TASK TO COMPLETE – Range to output from the entries below: the line containing "react & 4.01 \\" through the line containing "estimated DFT-HSE06 run on bixbyite Y2O3, In-Fe". Set it down exactly, ends included, nothing else.

......

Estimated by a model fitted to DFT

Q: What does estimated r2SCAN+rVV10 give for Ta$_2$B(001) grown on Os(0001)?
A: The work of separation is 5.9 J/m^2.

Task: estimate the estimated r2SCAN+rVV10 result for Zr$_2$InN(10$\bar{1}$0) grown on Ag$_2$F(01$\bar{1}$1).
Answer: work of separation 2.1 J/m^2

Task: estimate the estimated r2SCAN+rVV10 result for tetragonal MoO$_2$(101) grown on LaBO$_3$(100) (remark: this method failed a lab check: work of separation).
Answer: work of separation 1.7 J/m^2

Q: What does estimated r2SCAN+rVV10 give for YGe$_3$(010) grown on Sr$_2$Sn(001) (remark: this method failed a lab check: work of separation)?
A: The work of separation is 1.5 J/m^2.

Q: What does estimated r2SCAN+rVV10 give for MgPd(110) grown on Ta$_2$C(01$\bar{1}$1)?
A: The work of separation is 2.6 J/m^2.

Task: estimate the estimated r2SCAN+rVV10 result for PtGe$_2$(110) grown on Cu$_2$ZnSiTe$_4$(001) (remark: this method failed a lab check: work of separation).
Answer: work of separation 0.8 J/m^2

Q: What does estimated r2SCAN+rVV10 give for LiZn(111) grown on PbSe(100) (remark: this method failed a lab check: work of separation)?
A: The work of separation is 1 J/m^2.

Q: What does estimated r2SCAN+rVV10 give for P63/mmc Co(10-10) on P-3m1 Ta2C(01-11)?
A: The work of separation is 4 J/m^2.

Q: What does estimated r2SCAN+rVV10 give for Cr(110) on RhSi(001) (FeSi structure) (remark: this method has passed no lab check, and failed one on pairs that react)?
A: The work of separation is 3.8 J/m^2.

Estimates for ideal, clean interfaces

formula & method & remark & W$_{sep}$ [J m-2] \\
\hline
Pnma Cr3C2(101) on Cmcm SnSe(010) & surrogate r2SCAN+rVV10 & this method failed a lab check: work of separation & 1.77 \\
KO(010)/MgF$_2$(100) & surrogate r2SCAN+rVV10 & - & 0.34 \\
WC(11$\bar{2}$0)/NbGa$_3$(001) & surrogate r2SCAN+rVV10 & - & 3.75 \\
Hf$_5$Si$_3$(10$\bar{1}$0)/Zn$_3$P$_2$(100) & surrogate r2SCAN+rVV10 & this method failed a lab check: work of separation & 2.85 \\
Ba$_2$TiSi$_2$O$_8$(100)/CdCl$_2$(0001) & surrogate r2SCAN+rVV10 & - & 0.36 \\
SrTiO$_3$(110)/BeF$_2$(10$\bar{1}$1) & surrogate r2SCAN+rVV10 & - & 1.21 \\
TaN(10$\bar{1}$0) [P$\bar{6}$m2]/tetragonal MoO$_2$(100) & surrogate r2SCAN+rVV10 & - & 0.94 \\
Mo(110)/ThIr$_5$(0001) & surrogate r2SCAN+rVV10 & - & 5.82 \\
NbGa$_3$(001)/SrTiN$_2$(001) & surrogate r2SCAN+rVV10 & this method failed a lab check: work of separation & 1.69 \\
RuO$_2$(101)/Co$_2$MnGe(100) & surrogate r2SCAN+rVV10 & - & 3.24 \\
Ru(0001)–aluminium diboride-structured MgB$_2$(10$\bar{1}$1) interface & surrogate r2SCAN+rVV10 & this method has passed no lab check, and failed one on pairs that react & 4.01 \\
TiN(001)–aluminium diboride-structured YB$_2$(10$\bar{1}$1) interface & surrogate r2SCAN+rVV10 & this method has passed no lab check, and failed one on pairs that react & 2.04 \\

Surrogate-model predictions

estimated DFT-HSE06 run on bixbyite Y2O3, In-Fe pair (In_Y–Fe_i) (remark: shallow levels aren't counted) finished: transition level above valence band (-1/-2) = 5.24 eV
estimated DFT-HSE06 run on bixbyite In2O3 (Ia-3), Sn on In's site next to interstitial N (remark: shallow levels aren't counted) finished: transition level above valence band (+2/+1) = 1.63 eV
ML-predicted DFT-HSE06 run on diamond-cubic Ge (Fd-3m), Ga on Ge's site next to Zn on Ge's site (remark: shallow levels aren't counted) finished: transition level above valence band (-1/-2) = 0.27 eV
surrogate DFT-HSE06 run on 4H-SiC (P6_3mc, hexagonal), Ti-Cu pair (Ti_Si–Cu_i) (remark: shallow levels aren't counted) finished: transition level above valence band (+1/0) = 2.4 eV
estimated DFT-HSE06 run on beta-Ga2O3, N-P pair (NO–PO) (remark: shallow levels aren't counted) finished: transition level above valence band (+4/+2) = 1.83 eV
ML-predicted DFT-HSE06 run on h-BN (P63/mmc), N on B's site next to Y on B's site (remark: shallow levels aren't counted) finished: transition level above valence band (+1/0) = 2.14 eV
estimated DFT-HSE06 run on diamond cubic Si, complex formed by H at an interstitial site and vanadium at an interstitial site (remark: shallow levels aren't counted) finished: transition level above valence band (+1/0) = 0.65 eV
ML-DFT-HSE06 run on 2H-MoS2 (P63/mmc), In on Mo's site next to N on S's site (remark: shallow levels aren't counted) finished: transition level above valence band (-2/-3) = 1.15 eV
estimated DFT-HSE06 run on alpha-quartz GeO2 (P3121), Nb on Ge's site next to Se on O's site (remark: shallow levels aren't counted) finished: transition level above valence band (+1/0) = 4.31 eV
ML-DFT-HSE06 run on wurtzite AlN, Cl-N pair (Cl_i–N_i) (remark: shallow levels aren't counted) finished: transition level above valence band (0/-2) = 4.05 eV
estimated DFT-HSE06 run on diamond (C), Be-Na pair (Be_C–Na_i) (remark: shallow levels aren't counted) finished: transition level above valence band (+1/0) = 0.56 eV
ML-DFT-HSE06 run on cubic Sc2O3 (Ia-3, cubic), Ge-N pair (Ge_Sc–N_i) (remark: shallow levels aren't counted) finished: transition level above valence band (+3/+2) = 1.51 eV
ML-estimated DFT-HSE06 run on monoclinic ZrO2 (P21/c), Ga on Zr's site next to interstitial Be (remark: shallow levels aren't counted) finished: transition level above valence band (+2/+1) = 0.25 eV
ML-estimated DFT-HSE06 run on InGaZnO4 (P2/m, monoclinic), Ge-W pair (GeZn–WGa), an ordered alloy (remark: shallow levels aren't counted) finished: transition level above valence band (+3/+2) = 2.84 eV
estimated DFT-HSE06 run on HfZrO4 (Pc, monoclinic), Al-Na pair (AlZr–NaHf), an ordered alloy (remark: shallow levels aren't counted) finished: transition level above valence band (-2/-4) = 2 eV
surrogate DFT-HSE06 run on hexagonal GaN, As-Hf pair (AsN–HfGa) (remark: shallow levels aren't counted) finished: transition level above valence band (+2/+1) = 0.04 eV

......

ANSWER TO THE PROBLEM –
Ru(0001)–aluminium diboride-structured MgB$_2$(10$\bar{1}$1) interface & surrogate r2SCAN+rVV10 & this method has passed no lab check, and failed one on pairs that react & 4.01 \\
TiN(001)–aluminium diboride-structured YB$_2$(10$\bar{1}$1) interface & surrogate r2SCAN+rVV10 & this method has passed no lab check, and failed one on pairs that react & 2.04 \\

Surrogate-model predictions

estimated DFT-HSE06 run on bixbyite Y2O3, In-Fe pair (In_Y–Fe_i) (remark: shallow levels aren't counted) finished: transition level above valence band (-1/-2) = 5.24 eV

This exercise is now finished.